Work required:
Scan the records for lines with the word "Cmmm", and copy every such line.

..........

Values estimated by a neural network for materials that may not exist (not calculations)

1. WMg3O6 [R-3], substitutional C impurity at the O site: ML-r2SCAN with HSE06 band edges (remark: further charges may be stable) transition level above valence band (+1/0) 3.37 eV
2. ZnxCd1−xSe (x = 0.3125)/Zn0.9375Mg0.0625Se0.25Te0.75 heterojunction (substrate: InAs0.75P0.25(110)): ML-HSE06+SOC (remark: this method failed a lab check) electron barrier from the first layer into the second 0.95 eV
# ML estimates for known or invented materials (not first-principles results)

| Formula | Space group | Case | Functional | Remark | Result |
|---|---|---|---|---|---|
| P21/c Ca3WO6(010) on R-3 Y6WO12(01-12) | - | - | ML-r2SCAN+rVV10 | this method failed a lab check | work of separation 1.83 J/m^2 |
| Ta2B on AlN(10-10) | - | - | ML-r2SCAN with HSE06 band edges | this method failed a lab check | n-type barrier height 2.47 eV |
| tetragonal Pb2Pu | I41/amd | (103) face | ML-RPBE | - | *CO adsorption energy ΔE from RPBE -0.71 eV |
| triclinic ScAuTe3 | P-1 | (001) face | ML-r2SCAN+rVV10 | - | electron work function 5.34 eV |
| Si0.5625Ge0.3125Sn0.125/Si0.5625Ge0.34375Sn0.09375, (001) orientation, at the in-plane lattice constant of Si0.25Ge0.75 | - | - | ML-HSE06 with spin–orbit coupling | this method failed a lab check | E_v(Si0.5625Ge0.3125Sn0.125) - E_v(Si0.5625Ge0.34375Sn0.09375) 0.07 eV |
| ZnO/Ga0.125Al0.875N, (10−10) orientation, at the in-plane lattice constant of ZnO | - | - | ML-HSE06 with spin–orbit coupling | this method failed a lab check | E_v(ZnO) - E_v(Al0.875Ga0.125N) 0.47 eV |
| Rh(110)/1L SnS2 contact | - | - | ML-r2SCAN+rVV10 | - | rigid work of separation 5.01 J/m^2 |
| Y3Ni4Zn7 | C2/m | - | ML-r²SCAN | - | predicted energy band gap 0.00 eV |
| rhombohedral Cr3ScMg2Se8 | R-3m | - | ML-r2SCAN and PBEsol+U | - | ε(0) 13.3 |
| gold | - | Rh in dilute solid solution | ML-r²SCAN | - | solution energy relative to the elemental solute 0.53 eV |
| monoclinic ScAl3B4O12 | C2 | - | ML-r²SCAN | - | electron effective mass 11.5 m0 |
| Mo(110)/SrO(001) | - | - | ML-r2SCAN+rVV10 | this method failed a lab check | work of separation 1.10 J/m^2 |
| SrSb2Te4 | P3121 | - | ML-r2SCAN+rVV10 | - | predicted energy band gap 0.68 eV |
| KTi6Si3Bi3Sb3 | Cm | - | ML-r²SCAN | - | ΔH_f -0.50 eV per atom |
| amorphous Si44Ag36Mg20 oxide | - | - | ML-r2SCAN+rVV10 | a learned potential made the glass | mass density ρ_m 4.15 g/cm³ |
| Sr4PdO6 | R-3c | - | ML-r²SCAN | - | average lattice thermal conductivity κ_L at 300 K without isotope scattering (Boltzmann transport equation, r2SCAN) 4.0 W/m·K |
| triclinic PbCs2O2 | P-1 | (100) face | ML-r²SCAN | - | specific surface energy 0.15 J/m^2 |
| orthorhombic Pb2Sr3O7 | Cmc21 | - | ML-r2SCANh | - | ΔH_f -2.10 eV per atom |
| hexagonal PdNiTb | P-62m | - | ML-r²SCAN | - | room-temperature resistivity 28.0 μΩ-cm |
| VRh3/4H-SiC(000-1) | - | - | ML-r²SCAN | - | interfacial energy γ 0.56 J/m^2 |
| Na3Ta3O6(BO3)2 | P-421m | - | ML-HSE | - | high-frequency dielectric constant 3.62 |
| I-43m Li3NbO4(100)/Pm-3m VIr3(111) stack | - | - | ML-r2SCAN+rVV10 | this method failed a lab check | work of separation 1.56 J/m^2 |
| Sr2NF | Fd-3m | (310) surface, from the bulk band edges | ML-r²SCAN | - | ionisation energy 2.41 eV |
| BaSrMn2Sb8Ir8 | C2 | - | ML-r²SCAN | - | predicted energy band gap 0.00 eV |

..........

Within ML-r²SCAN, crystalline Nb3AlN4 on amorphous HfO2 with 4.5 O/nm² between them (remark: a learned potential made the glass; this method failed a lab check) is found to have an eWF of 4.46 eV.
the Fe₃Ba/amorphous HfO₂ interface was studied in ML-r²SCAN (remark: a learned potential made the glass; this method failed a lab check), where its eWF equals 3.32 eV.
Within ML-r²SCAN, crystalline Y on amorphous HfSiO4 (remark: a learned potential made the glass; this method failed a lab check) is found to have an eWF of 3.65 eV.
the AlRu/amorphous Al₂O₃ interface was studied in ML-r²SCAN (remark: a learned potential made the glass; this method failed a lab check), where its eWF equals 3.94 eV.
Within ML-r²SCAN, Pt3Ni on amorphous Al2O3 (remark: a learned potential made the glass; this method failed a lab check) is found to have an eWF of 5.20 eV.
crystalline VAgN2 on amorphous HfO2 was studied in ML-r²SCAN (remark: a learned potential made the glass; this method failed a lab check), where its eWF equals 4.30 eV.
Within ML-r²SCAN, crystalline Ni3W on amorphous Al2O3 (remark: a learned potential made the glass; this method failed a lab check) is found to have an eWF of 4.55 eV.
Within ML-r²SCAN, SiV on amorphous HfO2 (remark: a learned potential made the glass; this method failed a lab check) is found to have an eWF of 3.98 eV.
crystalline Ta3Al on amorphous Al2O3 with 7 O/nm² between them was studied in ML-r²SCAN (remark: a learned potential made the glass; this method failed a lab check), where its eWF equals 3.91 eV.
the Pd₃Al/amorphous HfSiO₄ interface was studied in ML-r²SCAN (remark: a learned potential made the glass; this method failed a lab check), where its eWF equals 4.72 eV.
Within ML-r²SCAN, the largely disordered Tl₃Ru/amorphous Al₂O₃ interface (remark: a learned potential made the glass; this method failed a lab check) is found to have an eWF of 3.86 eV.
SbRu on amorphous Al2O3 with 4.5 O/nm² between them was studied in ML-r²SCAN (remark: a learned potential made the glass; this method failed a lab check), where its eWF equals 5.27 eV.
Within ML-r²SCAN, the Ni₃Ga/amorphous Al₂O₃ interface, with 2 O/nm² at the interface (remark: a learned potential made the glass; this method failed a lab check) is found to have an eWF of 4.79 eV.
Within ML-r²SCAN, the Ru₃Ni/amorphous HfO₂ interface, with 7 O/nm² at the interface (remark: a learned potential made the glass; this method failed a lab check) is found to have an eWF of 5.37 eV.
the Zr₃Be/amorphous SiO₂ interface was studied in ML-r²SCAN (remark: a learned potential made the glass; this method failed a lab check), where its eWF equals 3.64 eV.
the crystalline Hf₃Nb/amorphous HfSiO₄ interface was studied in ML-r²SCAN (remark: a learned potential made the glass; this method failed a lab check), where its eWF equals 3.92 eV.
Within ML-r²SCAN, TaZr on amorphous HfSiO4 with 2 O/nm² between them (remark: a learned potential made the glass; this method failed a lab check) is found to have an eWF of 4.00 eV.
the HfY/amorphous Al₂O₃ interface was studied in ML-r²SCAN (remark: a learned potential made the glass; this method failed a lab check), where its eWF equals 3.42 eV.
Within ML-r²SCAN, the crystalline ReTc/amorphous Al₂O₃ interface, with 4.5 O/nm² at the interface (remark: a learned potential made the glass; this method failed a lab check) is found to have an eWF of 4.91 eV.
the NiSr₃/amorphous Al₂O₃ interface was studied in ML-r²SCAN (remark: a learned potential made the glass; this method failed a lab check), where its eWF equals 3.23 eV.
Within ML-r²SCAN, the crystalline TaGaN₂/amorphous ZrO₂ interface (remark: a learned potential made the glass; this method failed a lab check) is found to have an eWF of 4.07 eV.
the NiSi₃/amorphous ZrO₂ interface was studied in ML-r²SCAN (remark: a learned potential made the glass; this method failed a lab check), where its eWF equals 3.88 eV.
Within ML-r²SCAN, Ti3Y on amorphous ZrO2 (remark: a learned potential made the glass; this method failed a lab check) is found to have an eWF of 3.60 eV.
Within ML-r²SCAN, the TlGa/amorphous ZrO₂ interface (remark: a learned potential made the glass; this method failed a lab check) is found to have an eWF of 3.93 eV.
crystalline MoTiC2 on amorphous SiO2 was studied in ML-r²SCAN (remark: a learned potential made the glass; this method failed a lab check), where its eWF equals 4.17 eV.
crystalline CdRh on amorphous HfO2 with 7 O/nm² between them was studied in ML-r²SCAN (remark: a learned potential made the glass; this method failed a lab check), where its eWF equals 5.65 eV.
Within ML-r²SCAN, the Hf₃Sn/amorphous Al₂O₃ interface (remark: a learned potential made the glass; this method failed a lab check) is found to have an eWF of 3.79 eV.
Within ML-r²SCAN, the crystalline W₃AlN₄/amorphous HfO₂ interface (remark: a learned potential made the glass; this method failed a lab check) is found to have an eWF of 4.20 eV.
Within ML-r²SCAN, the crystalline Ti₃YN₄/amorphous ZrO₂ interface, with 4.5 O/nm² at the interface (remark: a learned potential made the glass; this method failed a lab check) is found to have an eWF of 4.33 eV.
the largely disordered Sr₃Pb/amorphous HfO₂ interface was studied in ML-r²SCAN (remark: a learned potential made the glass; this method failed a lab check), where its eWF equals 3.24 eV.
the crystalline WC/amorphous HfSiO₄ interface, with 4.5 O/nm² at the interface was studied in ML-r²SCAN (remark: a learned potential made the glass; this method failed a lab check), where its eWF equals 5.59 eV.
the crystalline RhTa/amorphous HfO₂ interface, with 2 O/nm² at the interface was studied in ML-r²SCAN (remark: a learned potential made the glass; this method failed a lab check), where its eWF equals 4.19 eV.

..........

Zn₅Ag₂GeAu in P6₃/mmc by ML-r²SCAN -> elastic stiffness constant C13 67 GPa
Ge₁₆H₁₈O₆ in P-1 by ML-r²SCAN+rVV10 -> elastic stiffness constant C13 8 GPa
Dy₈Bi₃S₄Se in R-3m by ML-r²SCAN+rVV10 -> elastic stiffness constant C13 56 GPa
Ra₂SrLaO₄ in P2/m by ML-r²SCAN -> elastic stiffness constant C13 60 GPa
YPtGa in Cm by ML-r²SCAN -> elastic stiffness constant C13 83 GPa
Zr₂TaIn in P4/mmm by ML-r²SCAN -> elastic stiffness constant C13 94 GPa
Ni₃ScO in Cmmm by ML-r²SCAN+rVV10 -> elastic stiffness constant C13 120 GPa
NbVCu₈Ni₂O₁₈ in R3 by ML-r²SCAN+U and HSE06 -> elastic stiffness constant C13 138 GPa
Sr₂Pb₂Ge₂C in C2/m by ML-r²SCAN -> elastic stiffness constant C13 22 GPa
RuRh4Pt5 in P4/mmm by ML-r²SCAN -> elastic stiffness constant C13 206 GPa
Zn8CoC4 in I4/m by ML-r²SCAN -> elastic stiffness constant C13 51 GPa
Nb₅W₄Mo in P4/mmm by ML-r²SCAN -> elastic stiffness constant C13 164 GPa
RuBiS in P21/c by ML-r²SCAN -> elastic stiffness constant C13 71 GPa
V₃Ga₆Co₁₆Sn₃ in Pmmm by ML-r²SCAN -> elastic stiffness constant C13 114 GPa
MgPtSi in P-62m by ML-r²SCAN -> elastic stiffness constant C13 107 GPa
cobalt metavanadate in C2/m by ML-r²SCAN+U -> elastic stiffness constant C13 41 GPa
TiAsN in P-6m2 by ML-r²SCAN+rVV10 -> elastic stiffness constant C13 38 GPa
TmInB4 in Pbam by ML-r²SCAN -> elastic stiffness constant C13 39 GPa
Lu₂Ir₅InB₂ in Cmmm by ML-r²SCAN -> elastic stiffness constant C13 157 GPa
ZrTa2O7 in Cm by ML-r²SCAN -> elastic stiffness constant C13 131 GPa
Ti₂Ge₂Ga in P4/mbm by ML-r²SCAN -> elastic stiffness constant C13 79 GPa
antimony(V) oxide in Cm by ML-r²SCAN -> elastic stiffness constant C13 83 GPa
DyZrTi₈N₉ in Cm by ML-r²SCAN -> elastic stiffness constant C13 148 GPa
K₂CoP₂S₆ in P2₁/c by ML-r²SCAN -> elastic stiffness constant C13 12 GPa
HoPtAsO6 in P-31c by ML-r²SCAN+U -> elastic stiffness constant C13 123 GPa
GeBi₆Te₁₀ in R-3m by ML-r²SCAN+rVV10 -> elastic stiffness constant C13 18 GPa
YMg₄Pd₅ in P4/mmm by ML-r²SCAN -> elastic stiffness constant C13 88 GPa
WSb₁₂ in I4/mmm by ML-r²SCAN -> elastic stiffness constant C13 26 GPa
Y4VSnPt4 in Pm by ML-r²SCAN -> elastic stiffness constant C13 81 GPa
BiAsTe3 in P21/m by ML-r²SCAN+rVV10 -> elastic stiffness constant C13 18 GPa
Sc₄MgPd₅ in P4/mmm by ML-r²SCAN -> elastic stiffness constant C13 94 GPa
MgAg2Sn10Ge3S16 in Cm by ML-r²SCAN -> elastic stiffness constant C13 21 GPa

..........

Solution to this exercise:
Ni₃ScO in Cmmm by ML-r²SCAN+rVV10 -> elastic stiffness constant C13 120 GPa
Lu₂Ir₅InB₂ in Cmmm by ML-r²SCAN -> elastic stiffness constant C13 157 GPa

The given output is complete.